■ Exercise objective ■
The answer must be the complete listing, reproduced exactly.

■ Dataset records ■
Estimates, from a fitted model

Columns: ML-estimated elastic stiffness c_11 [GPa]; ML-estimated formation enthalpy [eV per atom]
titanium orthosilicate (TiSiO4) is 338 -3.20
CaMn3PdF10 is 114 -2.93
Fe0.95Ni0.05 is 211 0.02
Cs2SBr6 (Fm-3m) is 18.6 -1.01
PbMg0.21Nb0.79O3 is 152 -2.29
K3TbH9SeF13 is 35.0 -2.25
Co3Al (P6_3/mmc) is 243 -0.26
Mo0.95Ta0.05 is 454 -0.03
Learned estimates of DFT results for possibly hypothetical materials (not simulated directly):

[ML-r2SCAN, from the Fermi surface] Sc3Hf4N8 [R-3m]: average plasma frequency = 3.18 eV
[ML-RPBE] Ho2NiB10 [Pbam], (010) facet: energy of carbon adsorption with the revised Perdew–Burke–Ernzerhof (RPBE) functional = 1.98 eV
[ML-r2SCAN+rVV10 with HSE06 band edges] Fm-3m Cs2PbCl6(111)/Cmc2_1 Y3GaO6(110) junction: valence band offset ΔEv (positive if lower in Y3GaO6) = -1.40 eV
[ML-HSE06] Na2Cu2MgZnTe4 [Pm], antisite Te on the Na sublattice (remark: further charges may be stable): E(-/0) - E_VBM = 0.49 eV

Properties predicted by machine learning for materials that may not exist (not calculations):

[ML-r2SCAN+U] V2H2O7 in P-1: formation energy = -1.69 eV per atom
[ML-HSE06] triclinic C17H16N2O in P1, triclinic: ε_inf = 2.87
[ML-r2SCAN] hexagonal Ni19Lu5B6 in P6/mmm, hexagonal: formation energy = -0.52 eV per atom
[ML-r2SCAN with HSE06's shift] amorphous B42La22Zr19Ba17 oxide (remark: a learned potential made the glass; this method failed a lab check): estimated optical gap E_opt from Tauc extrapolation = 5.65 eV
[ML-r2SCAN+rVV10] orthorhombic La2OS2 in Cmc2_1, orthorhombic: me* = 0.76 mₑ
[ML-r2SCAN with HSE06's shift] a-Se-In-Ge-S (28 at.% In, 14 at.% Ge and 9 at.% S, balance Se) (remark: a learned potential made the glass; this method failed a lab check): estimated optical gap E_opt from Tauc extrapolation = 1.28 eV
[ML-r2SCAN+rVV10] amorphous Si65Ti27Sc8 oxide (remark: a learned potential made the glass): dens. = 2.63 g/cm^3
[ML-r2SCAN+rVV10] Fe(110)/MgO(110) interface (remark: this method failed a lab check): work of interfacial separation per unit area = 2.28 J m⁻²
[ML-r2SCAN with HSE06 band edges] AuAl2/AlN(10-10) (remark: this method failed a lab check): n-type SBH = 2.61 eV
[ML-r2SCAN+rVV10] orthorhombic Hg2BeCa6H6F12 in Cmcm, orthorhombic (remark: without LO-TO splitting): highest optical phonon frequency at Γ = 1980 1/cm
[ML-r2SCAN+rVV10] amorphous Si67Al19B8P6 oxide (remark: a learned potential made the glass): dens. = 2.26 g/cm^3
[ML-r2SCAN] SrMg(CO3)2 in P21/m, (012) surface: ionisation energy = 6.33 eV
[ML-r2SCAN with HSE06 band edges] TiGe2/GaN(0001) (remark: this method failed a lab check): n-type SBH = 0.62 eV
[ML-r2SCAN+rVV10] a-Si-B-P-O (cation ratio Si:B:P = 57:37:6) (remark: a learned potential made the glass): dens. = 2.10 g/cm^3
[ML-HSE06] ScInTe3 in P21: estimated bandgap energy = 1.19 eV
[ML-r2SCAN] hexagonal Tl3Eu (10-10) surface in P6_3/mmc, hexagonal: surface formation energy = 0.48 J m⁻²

■ Task output ■
Estimates, from a fitted model

Columns: ML-estimated elastic stiffness c_11 [GPa]; ML-estimated formation enthalpy [eV per atom]
titanium orthosilicate (TiSiO4) is 338 -3.20
CaMn3PdF10 is 114 -2.93
Fe0.95Ni0.05 is 211 0.02
Cs2SBr6 (Fm-3m) is 18.6 -1.01
PbMg0.21Nb0.79O3 is 152 -2.29
K3TbH9SeF13 is 35.0 -2.25
Co3Al (P6_3/mmc) is 243 -0.26
Mo0.95Ta0.05 is 454 -0.03
Learned estimates of DFT results for possibly hypothetical materials (not simulated directly):

[ML-r2SCAN, from the Fermi surface] Sc3Hf4N8 [R-3m]: average plasma frequency = 3.18 eV
[ML-RPBE] Ho2NiB10 [Pbam], (010) facet: energy of carbon adsorption with the revised Perdew–Burke–Ernzerhof (RPBE) functional = 1.98 eV
[ML-r2SCAN+rVV10 with HSE06 band edges] Fm-3m Cs2PbCl6(111)/Cmc2_1 Y3GaO6(110) junction: valence band offset ΔEv (positive if lower in Y3GaO6) = -1.40 eV
[ML-HSE06] Na2Cu2MgZnTe4 [Pm], antisite Te on the Na sublattice (remark: further charges may be stable): E(-/0) - E_VBM = 0.49 eV

Properties predicted by machine learning for materials that may not exist (not calculations):

[ML-r2SCAN+U] V2H2O7 in P-1: formation energy = -1.69 eV per atom
[ML-HSE06] triclinic C17H16N2O in P1, triclinic: ε_inf = 2.87
[ML-r2SCAN] hexagonal Ni19Lu5B6 in P6/mmm, hexagonal: formation energy = -0.52 eV per atom
[ML-r2SCAN with HSE06's shift] amorphous B42La22Zr19Ba17 oxide (remark: a learned potential made the glass; this method failed a lab check): estimated optical gap E_opt from Tauc extrapolation = 5.65 eV
[ML-r2SCAN+rVV10] orthorhombic La2OS2 in Cmc2_1, orthorhombic: me* = 0.76 mₑ
[ML-r2SCAN with HSE06's shift] a-Se-In-Ge-S (28 at.% In, 14 at.% Ge and 9 at.% S, balance Se) (remark: a learned potential made the glass; this method failed a lab check): estimated optical gap E_opt from Tauc extrapolation = 1.28 eV
[ML-r2SCAN+rVV10] amorphous Si65Ti27Sc8 oxide (remark: a learned potential made the glass): dens. = 2.63 g/cm^3
[ML-r2SCAN+rVV10] Fe(110)/MgO(110) interface (remark: this method failed a lab check): work of interfacial separation per unit area = 2.28 J m⁻²
[ML-r2SCAN with HSE06 band edges] AuAl2/AlN(10-10) (remark: this method failed a lab check): n-type SBH = 2.61 eV
[ML-r2SCAN+rVV10] orthorhombic Hg2BeCa6H6F12 in Cmcm, orthorhombic (remark: without LO-TO splitting): highest optical phonon frequency at Γ = 1980 1/cm
[ML-r2SCAN+rVV10] amorphous Si67Al19B8P6 oxide (remark: a learned potential made the glass): dens. = 2.26 g/cm^3
[ML-r2SCAN] SrMg(CO3)2 in P21/m, (012) surface: ionisation energy = 6.33 eV
[ML-r2SCAN with HSE06 band edges] TiGe2/GaN(0001) (remark: this method failed a lab check): n-type SBH = 0.62 eV
[ML-r2SCAN+rVV10] a-Si-B-P-O (cation ratio Si:B:P = 57:37:6) (remark: a learned potential made the glass): dens. = 2.10 g/cm^3
[ML-HSE06] ScInTe3 in P21: estimated bandgap energy = 1.19 eV
[ML-r2SCAN] hexagonal Tl3Eu (10-10) surface in P6_3/mmc, hexagonal: surface formation energy = 0.48 J m⁻²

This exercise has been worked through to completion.